> [What this task involves] Reproduce exactly the lines below from the one containing "A: The electronic permittivity by r2SCAN is 3.1." through the one containing "Q: What does ML-HSE give for N7", including both, and nothing else.

[Opening Data extract section]

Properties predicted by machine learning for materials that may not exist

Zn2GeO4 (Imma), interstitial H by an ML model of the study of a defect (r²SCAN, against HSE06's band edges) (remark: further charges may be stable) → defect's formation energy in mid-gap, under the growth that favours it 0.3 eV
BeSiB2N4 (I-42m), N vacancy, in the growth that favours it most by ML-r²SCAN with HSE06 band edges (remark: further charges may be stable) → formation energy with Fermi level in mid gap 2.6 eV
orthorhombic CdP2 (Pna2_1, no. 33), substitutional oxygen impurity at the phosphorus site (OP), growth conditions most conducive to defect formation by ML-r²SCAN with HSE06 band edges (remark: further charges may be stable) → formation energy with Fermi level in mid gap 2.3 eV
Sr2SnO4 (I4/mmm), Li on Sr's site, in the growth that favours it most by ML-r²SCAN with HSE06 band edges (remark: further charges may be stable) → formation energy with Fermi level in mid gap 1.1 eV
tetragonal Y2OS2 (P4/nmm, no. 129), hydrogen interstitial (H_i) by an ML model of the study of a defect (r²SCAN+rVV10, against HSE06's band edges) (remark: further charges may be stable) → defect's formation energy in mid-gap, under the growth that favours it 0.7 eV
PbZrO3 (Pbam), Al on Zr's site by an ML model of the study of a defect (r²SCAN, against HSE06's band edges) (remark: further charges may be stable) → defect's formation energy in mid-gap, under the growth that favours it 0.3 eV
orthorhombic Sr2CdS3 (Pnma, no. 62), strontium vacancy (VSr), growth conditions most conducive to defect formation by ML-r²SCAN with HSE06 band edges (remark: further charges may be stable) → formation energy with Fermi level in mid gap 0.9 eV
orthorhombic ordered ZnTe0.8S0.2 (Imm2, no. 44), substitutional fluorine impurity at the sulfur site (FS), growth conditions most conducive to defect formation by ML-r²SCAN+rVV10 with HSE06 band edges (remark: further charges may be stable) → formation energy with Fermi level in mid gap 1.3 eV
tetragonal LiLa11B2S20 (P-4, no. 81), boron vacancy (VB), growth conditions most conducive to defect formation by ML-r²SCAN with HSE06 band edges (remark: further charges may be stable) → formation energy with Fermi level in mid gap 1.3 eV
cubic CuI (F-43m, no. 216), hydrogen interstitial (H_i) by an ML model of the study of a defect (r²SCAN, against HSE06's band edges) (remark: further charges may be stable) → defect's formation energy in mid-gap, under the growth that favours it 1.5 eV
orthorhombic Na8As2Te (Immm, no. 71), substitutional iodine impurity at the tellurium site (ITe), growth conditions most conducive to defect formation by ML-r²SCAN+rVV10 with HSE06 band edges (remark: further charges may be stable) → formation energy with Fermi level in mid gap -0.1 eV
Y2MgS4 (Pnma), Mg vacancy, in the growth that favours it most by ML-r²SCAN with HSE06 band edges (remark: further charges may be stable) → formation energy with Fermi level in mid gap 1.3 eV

[Closing Data extract section]
[Opening Data extract section]

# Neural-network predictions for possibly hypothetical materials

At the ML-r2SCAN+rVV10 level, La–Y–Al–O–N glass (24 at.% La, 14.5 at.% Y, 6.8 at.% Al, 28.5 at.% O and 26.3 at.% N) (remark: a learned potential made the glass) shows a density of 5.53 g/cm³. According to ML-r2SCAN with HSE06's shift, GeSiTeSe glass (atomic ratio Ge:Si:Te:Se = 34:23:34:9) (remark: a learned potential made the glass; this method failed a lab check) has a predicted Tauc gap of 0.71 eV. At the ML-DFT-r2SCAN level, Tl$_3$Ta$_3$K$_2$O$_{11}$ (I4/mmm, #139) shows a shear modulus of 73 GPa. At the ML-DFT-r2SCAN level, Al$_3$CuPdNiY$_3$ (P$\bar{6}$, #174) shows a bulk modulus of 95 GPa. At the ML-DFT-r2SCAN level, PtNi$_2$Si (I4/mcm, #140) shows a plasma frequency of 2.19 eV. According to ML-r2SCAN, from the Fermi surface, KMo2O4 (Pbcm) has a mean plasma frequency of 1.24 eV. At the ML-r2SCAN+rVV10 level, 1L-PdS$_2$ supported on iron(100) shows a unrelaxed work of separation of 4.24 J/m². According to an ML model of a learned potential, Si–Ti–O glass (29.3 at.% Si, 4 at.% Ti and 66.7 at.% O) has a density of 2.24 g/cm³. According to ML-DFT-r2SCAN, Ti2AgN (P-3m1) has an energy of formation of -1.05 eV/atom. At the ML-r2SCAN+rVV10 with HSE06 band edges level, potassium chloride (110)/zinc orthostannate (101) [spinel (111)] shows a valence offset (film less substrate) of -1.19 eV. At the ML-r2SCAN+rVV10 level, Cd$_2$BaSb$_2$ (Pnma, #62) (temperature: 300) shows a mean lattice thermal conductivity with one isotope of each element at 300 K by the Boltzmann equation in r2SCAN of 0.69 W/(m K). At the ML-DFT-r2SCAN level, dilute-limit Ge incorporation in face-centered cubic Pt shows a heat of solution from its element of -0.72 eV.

[Closing Data extract section]
[Opening Data extract section]

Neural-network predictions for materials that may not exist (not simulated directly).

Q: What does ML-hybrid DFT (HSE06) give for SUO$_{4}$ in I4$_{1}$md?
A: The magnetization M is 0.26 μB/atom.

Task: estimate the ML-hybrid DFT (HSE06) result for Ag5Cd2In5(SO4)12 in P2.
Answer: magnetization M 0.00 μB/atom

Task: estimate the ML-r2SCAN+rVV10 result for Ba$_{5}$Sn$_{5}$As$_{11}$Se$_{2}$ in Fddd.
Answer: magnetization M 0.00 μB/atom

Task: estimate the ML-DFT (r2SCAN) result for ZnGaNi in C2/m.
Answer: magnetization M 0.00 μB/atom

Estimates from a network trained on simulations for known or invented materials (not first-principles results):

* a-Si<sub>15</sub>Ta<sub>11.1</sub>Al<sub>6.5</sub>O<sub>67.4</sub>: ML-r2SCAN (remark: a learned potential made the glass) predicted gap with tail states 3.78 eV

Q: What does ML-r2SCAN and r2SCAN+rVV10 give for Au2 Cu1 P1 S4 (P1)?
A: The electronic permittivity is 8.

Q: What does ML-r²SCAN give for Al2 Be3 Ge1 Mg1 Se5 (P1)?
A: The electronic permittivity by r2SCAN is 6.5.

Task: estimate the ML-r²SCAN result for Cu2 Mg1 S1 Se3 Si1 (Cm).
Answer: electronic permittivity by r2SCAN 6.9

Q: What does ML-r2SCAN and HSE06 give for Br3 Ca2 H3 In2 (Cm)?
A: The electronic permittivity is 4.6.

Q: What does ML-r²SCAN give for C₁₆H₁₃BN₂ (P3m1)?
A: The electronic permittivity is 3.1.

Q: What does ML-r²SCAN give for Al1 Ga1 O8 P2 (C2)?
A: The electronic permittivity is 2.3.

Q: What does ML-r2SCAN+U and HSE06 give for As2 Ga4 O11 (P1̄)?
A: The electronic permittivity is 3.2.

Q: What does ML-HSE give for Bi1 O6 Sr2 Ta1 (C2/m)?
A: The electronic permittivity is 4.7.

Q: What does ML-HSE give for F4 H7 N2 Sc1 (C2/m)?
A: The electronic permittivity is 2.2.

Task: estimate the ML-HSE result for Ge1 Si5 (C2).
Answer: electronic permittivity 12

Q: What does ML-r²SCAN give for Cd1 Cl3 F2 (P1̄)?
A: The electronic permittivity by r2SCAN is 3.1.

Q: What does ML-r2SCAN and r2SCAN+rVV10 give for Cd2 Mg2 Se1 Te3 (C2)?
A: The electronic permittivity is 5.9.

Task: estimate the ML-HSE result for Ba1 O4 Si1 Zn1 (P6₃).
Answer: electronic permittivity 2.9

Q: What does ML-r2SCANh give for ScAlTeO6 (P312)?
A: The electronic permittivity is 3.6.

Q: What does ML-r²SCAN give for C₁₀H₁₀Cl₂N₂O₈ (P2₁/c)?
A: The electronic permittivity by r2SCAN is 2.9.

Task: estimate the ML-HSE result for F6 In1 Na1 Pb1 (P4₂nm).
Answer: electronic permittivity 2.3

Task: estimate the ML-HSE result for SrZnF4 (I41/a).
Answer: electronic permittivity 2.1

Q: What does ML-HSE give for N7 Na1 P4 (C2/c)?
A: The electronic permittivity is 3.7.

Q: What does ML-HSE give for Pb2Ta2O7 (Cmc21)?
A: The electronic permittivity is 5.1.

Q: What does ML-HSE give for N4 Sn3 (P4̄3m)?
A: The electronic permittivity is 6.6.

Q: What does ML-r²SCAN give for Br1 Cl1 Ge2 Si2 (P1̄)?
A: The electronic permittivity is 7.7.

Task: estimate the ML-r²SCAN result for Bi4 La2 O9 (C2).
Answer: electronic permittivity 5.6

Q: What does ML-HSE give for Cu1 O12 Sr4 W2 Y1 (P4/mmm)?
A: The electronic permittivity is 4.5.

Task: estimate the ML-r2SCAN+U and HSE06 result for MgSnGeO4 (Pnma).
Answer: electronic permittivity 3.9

[Closing Data extract section]

> [Output for this exercise]
A: The electronic permittivity by r2SCAN is 3.1.

Q: What does ML-r2SCAN and r2SCAN+rVV10 give for Cd2 Mg2 Se1 Te3 (C2)?
A: The electronic permittivity is 5.9.

Task: estimate the ML-HSE result for Ba1 O4 Si1 Zn1 (P6₃).
Answer: electronic permittivity 2.9

Q: What does ML-r2SCANh give for ScAlTeO6 (P312)?
A: The electronic permittivity is 3.6.

Q: What does ML-r²SCAN give for C₁₀H₁₀Cl₂N₂O₈ (P2₁/c)?
A: The electronic permittivity by r2SCAN is 2.9.

Task: estimate the ML-HSE result for F6 In1 Na1 Pb1 (P4₂nm).
Answer: electronic permittivity 2.3

Task: estimate the ML-HSE result for SrZnF4 (I41/a).
Answer: electronic permittivity 2.1

Q: What does ML-HSE give for N7 Na1 P4 (C2/c)?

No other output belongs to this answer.